### Work instruction
Output must match the records, character for character.

### Supplied records
▬▬▬

crystal; symmetry; theory; remark; result
ScZrI4; Cm; r2SCAN+rVV10; -; "maximum local magnetic moment 0.89 μ_B; saturation magnetization 0.00 T; energy advantage of parallel spin alignment over the best alternative arrangement -144 meV per magnetic atom"
UIrGa5; P4/mmm; PBEsol; -; "maximum local magnetic moment 1.63 μ_B; saturation magnetization 0.00 T; absolute value of the spin polarization at EF 0.0 %; energy advantage of parallel spin alignment over the best alternative arrangement -75 meV per magnetic atom"
MnRuP; P-62m; r2SCAN; -; "maximum local magnetic moment 3.75 μ_B; absolute value of the spin polarization at EF 62 %"
Ni4FeO5; I4/m; r2SCAN+U; -; "maximum local magnetic moment 3.41 μ_B; saturation magnetization 0.00 T; energy advantage of parallel spin alignment over the best alternative arrangement -103 meV per magnetic atom"
TiTa2; P-3m1; r2SCAN; -; "maximum local magnetic moment 0.43 μ_B; saturation magnetization 0.00 T; absolute value of the spin polarization at EF 0.0 %; energy advantage of parallel spin alignment over the best alternative arrangement -8.8 meV per magnetic atom"
YbNiN; P42/mmc; r2SCAN; the magnetic order is undecided; "maximum local magnetic moment 0.13 μ_B; saturation magnetization 0.00 T; absolute value of the spin polarization at EF 29 %; energy advantage of parallel spin alignment over the best alternative arrangement -0.1 meV per magnetic atom"
Sc3Ti2Si3; P63/mcm; r2SCAN; the magnetic order is undecided; "maximum local magnetic moment 0.66 μ_B; saturation magnetization 0.17 T; absolute value of the spin polarization at EF 14 %; energy advantage of parallel spin alignment over the best alternative arrangement 0.4 meV per magnetic atom"
NbTe; Pmmn; r2SCAN+rVV10; -; "maximum local magnetic moment 1.60 μ_B; saturation magnetization 0.00 T; absolute value of the spin polarization at EF 0.0 %; energy advantage of parallel spin alignment over the best alternative arrangement -558 meV per magnetic atom"
Li6Ba2Au; Cmcm; r2SCAN+rVV10; the magnetic order is undecided; "maximum local magnetic moment 0.15 μ_B; saturation magnetization 0.01 T; absolute value of the spin polarization at EF 10 %; energy advantage of parallel spin alignment over the best alternative arrangement 39 meV per magnetic atom"
Ni5Be2H2; P4/mmm; r2SCAN; the magnetic order is undecided; "maximum local magnetic moment 0.49 μ_B; saturation magnetization 0.04 T; absolute value of the spin polarization at EF 20 %; energy advantage of parallel spin alignment over the best alternative arrangement 1 meV per magnetic atom"
PaTe; Pm-3m; r2SCAN+rVV10; the magnetic order is undecided; "maximum local magnetic moment 1.26 μ_B; saturation magnetization 0.34 T; absolute value of the spin polarization at EF 8 %; energy advantage of parallel spin alignment over the best alternative arrangement 2 meV per magnetic atom"
Na3CoF6; P21/c; r2SCAN+U; the magnetic order is undecided; "maximum local magnetic moment 3.16 μ_B; saturation magnetization 0.00 T; energy advantage of parallel spin alignment over the best alternative arrangement 0.0 meV per magnetic atom"
Mo3Mn; Pm-3n; r2SCAN; -; "maximum local magnetic moment 3.13 μ_B; saturation magnetization 0.00 T; absolute value of the spin polarization at EF 0.0 %; energy advantage of parallel spin alignment over the best alternative arrangement -133 meV per magnetic atom"
CaCuSi; P63/mmc; r2SCAN; -; "maximum local magnetic moment 0.04 μ_B; saturation magnetization 0.04 T; absolute value of the spin polarization at EF 46 %; energy advantage of parallel spin alignment over the best alternative arrangement 3 meV per magnetic atom"
Y2MnH6; Fm-3m; r2SCAN; -; "maximum local magnetic moment 0.38 μ_B; saturation magnetization 0.09 T; absolute value of the spin polarization at EF 54 %; energy advantage of parallel spin alignment over the best alternative arrangement 37.2 meV per magnetic atom"
La5LuGe2; Amm2; r2SCAN; -; "maximum local magnetic moment 0.31 μ_B; saturation magnetization 0.00 T; absolute value of the spin polarization at EF 0.0 %; energy advantage of parallel spin alignment over the best alternative arrangement -7 meV per magnetic atom"
SrCo2PtO6; Cmmm; r2SCAN; -; "maximum local magnetic moment 0.46 μ_B; saturation magnetization 0.18 T; absolute value of the spin polarization at EF 89 %; energy advantage of parallel spin alignment over the best alternative arrangement 24.2 meV per magnetic atom"
CrP2; C2/c; r2SCAN; -; "maximum local magnetic moment 2.08 μ_B; saturation magnetization 0.00 T; absolute value of the spin polarization at EF 0.0 %; energy advantage of parallel spin alignment over the best alternative arrangement -45 meV per magnetic atom"
LiMo2S4; I4122; r2SCAN; the magnetic order is undecided; "maximum local magnetic moment 1.45 μ_B; saturation magnetization 0.00 T; absolute value of the spin polarization at EF 0.0 %"
CaTaN2; P63/mmc; r2SCAN+rVV10; the magnetic order is undecided; "maximum local magnetic moment 0.21 μ_B; saturation magnetization 0.14 T; absolute value of the spin polarization at EF 32 %; energy advantage of parallel spin alignment over the best alternative arrangement 2 meV per magnetic atom"
NaLi2FeF6; R3; r2SCAN+U; the magnetic order is undecided; "maximum local magnetic moment 4.09 μ_B; saturation magnetization 0.54 T; energy advantage of parallel spin alignment over the best alternative arrangement 0.0 meV per magnetic atom"
OsSn2; I4/mcm; r2SCAN; -; "maximum local magnetic moment 0.62 μ_B; saturation magnetization 0.00 T; absolute value of the spin polarization at EF 0.0 %; energy advantage of parallel spin alignment over the best alternative arrangement -9.6 meV per magnetic atom"
Li2NiF4; I4/mmm; r2SCAN; -; "maximum local magnetic moment 1.68 μ_B; saturation magnetization 0.00 T; energy advantage of parallel spin alignment over the best alternative arrangement -83 meV per magnetic atom"
NbRuAs; P-62m; r2SCAN; -; "maximum local magnetic moment 0.23 μ_B; saturation magnetization 0.12 T; absolute value of the spin polarization at EF 57 %; energy advantage of parallel spin alignment over the best alternative arrangement 5.6 meV per magnetic atom"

▬▬▬

### Result
crystal; symmetry; theory; remark; result
ScZrI4; Cm; r2SCAN+rVV10; -; "maximum local magnetic moment 0.89 μ_B; saturation magnetization 0.00 T; energy advantage of parallel spin alignment over the best alternative arrangement -144 meV per magnetic atom"
UIrGa5; P4/mmm; PBEsol; -; "maximum local magnetic moment 1.63 μ_B; saturation magnetization 0.00 T; absolute value of the spin polarization at EF 0.0 %; energy advantage of parallel spin alignment over the best alternative arrangement -75 meV per magnetic atom"
MnRuP; P-62m; r2SCAN; -; "maximum local magnetic moment 3.75 μ_B; absolute value of the spin polarization at EF 62 %"
Ni4FeO5; I4/m; r2SCAN+U; -; "maximum local magnetic moment 3.41 μ_B; saturation magnetization 0.00 T; energy advantage of parallel spin alignment over the best alternative arrangement -103 meV per magnetic atom"
TiTa2; P-3m1; r2SCAN; -; "maximum local magnetic moment 0.43 μ_B; saturation magnetization 0.00 T; absolute value of the spin polarization at EF 0.0 %; energy advantage of parallel spin alignment over the best alternative arrangement -8.8 meV per magnetic atom"
YbNiN; P42/mmc; r2SCAN; the magnetic order is undecided; "maximum local magnetic moment 0.13 μ_B; saturation magnetization 0.00 T; absolute value of the spin polarization at EF 29 %; energy advantage of parallel spin alignment over the best alternative arrangement -0.1 meV per magnetic atom"
Sc3Ti2Si3; P63/mcm; r2SCAN; the magnetic order is undecided; "maximum local magnetic moment 0.66 μ_B; saturation magnetization 0.17 T; absolute value of the spin polarization at EF 14 %; energy advantage of parallel spin alignment over the best alternative arrangement 0.4 meV per magnetic atom"
NbTe; Pmmn; r2SCAN+rVV10; -; "maximum local magnetic moment 1.60 μ_B; saturation magnetization 0.00 T; absolute value of the spin polarization at EF 0.0 %; energy advantage of parallel spin alignment over the best alternative arrangement -558 meV per magnetic atom"
Li6Ba2Au; Cmcm; r2SCAN+rVV10; the magnetic order is undecided; "maximum local magnetic moment 0.15 μ_B; saturation magnetization 0.01 T; absolute value of the spin polarization at EF 10 %; energy advantage of parallel spin alignment over the best alternative arrangement 39 meV per magnetic atom"
Ni5Be2H2; P4/mmm; r2SCAN; the magnetic order is undecided; "maximum local magnetic moment 0.49 μ_B; saturation magnetization 0.04 T; absolute value of the spin polarization at EF 20 %; energy advantage of parallel spin alignment over the best alternative arrangement 1 meV per magnetic atom"
PaTe; Pm-3m; r2SCAN+rVV10; the magnetic order is undecided; "maximum local magnetic moment 1.26 μ_B; saturation magnetization 0.34 T; absolute value of the spin polarization at EF 8 %; energy advantage of parallel spin alignment over the best alternative arrangement 2 meV per magnetic atom"
Na3CoF6; P21/c; r2SCAN+U; the magnetic order is undecided; "maximum local magnetic moment 3.16 μ_B; saturation magnetization 0.00 T; energy advantage of parallel spin alignment over the best alternative arrangement 0.0 meV per magnetic atom"
Mo3Mn; Pm-3n; r2SCAN; -; "maximum local magnetic moment 3.13 μ_B; saturation magnetization 0.00 T; absolute value of the spin polarization at EF 0.0 %; energy advantage of parallel spin alignment over the best alternative arrangement -133 meV per magnetic atom"
CaCuSi; P63/mmc; r2SCAN; -; "maximum local magnetic moment 0.04 μ_B; saturation magnetization 0.04 T; absolute value of the spin polarization at EF 46 %; energy advantage of parallel spin alignment over the best alternative arrangement 3 meV per magnetic atom"
Y2MnH6; Fm-3m; r2SCAN; -; "maximum local magnetic moment 0.38 μ_B; saturation magnetization 0.09 T; absolute value of the spin polarization at EF 54 %; energy advantage of parallel spin alignment over the best alternative arrangement 37.2 meV per magnetic atom"
La5LuGe2; Amm2; r2SCAN; -; "maximum local magnetic moment 0.31 μ_B; saturation magnetization 0.00 T; absolute value of the spin polarization at EF 0.0 %; energy advantage of parallel spin alignment over the best alternative arrangement -7 meV per magnetic atom"
SrCo2PtO6; Cmmm; r2SCAN; -; "maximum local magnetic moment 0.46 μ_B; saturation magnetization 0.18 T; absolute value of the spin polarization at EF 89 %; energy advantage of parallel spin alignment over the best alternative arrangement 24.2 meV per magnetic atom"
CrP2; C2/c; r2SCAN; -; "maximum local magnetic moment 2.08 μ_B; saturation magnetization 0.00 T; absolute value of the spin polarization at EF 0.0 %; energy advantage of parallel spin alignment over the best alternative arrangement -45 meV per magnetic atom"
LiMo2S4; I4122; r2SCAN; the magnetic order is undecided; "maximum local magnetic moment 1.45 μ_B; saturation magnetization 0.00 T; absolute value of the spin polarization at EF 0.0 %"
CaTaN2; P63/mmc; r2SCAN+rVV10; the magnetic order is undecided; "maximum local magnetic moment 0.21 μ_B; saturation magnetization 0.14 T; absolute value of the spin polarization at EF 32 %; energy advantage of parallel spin alignment over the best alternative arrangement 2 meV per magnetic atom"
NaLi2FeF6; R3; r2SCAN+U; the magnetic order is undecided; "maximum local magnetic moment 4.09 μ_B; saturation magnetization 0.54 T; energy advantage of parallel spin alignment over the best alternative arrangement 0.0 meV per magnetic atom"
OsSn2; I4/mcm; r2SCAN; -; "maximum local magnetic moment 0.62 μ_B; saturation magnetization 0.00 T; absolute value of the spin polarization at EF 0.0 %; energy advantage of parallel spin alignment over the best alternative arrangement -9.6 meV per magnetic atom"
Li2NiF4; I4/mmm; r2SCAN; -; "maximum local magnetic moment 1.68 μ_B; saturation magnetization 0.00 T; energy advantage of parallel spin alignment over the best alternative arrangement -83 meV per magnetic atom"
NbRuAs; P-62m; r2SCAN; -; "maximum local magnetic moment 0.23 μ_B; saturation magnetization 0.12 T; absolute value of the spin polarization at EF 57 %; energy advantage of parallel spin alignment over the best alternative arrangement 5.6 meV per magnetic atom"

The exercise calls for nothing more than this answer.